• What you should do
Would you print the records as they stand, down to the last character?
---
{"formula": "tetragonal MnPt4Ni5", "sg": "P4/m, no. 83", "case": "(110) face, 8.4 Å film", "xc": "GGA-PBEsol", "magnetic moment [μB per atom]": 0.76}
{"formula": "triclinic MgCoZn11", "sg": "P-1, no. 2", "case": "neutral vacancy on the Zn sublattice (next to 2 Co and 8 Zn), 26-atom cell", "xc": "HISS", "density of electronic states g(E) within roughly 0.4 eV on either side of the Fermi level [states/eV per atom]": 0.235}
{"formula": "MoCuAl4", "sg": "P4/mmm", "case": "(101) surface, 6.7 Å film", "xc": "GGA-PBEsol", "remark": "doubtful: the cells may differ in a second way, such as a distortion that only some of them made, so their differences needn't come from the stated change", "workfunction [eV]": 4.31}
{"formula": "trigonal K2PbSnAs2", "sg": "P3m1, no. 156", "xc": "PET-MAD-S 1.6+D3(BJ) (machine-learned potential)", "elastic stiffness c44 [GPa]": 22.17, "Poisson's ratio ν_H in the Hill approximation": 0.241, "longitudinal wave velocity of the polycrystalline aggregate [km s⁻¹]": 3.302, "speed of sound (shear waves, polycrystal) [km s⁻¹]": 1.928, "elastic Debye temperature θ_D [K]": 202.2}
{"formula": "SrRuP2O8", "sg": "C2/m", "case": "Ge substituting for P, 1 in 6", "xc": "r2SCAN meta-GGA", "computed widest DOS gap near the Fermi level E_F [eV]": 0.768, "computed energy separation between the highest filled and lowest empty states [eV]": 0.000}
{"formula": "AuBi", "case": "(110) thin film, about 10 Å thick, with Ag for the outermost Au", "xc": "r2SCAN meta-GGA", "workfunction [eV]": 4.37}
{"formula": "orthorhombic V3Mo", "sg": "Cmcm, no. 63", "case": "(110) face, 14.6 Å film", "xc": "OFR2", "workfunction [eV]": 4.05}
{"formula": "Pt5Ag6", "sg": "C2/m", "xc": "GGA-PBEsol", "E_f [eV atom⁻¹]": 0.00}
---
• Result for this exercise
{"formula": "tetragonal MnPt4Ni5", "sg": "P4/m, no. 83", "case": "(110) face, 8.4 Å film", "xc": "GGA-PBEsol", "magnetic moment [μB per atom]": 0.76}
{"formula": "triclinic MgCoZn11", "sg": "P-1, no. 2", "case": "neutral vacancy on the Zn sublattice (next to 2 Co and 8 Zn), 26-atom cell", "xc": "HISS", "density of electronic states g(E) within roughly 0.4 eV on either side of the Fermi level [states/eV per atom]": 0.235}
{"formula": "MoCuAl4", "sg": "P4/mmm", "case": "(101) surface, 6.7 Å film", "xc": "GGA-PBEsol", "remark": "doubtful: the cells may differ in a second way, such as a distortion that only some of them made, so their differences needn't come from the stated change", "workfunction [eV]": 4.31}
{"formula": "trigonal K2PbSnAs2", "sg": "P3m1, no. 156", "xc": "PET-MAD-S 1.6+D3(BJ) (machine-learned potential)", "elastic stiffness c44 [GPa]": 22.17, "Poisson's ratio ν_H in the Hill approximation": 0.241, "longitudinal wave velocity of the polycrystalline aggregate [km s⁻¹]": 3.302, "speed of sound (shear waves, polycrystal) [km s⁻¹]": 1.928, "elastic Debye temperature θ_D [K]": 202.2}
{"formula": "SrRuP2O8", "sg": "C2/m", "case": "Ge substituting for P, 1 in 6", "xc": "r2SCAN meta-GGA", "computed widest DOS gap near the Fermi level E_F [eV]": 0.768, "computed energy separation between the highest filled and lowest empty states [eV]": 0.000}
{"formula": "AuBi", "case": "(110) thin film, about 10 Å thick, with Ag for the outermost Au", "xc": "r2SCAN meta-GGA", "workfunction [eV]": 4.37}
{"formula": "orthorhombic V3Mo", "sg": "Cmcm, no. 63", "case": "(110) face, 14.6 Å film", "xc": "OFR2", "workfunction [eV]": 4.05}
{"formula": "Pt5Ag6", "sg": "C2/m", "xc": "GGA-PBEsol", "E_f [eV atom⁻¹]": 0.00}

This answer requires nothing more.